TASK DETAILS: If a line below holds the word "check", count it; then say how many such lines there are and nothing else.
---- EXTRACTED ENTRIES
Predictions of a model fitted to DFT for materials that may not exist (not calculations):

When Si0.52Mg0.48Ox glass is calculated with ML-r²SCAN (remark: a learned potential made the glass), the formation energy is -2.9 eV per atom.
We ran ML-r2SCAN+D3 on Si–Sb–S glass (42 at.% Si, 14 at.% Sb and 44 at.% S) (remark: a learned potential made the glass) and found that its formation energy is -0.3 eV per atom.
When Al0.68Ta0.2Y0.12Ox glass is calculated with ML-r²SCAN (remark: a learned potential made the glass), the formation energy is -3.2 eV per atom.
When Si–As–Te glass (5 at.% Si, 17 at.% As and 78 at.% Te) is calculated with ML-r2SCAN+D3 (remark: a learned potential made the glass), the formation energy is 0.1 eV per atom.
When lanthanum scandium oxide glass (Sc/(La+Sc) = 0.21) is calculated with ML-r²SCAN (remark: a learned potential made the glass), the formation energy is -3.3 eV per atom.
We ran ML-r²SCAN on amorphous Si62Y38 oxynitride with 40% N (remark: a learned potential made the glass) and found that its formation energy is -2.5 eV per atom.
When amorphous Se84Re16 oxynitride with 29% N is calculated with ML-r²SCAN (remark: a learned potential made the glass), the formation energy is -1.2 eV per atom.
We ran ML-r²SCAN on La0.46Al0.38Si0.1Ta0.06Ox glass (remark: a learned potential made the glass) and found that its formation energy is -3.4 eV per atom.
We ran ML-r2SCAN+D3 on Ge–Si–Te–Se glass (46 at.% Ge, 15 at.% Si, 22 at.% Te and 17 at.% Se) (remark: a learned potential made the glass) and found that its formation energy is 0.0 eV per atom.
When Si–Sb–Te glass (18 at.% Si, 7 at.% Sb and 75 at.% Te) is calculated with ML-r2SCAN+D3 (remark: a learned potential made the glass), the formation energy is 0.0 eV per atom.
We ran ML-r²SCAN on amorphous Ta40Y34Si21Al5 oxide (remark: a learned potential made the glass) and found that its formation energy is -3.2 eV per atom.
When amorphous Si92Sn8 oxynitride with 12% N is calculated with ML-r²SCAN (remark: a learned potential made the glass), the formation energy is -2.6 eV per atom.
--------
---- EXTRACTED ENTRIES
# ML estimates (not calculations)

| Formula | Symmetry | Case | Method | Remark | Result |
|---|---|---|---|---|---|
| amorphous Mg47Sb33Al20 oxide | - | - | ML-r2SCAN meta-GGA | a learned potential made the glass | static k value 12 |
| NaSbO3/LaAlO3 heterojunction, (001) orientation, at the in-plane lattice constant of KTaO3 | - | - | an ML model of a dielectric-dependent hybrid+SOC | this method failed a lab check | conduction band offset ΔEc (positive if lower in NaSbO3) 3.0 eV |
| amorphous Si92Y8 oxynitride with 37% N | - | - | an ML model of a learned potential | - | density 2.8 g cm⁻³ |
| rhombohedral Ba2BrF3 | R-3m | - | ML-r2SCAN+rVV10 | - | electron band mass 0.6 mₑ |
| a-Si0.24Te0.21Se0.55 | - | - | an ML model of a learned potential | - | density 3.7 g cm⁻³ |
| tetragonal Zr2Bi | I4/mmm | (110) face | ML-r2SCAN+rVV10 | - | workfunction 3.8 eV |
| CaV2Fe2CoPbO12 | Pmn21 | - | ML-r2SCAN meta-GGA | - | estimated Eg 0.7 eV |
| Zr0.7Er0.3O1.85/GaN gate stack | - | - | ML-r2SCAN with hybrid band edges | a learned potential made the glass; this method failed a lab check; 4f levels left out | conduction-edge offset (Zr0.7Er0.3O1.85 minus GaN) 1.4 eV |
--------
ANSWER SECTION: 2